**Work item**
Two lines in the listing below mark the span: one contains "Simulation summary" and one contains "r2SCAN+SOC gives In_Ga". Reproduce both of them and everything between, exactly.

**Supplied material**
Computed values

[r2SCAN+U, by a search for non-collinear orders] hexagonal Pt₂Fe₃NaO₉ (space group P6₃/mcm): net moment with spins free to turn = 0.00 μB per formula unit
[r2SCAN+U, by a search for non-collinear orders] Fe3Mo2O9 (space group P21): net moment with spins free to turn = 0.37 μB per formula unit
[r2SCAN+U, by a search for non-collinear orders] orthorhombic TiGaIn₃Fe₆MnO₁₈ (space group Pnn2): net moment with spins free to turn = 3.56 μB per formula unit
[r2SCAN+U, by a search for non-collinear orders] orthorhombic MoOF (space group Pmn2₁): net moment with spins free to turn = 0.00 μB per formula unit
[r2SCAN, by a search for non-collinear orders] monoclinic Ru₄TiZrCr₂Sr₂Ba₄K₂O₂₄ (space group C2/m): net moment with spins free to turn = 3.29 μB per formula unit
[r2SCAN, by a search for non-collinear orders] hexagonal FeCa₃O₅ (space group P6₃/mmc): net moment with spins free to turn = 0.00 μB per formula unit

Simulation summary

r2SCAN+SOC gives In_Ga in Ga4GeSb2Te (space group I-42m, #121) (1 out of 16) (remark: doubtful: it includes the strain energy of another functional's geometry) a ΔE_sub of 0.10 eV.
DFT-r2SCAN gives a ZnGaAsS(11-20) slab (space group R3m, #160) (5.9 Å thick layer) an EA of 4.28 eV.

**Written answer**
Simulation summary

r2SCAN+SOC gives In_Ga in Ga4GeSb2Te (space group I-42m, #121) (1 out of 16) (remark: doubtful: it includes the strain energy of another functional's geometry) a ΔE_sub of 0.10 eV.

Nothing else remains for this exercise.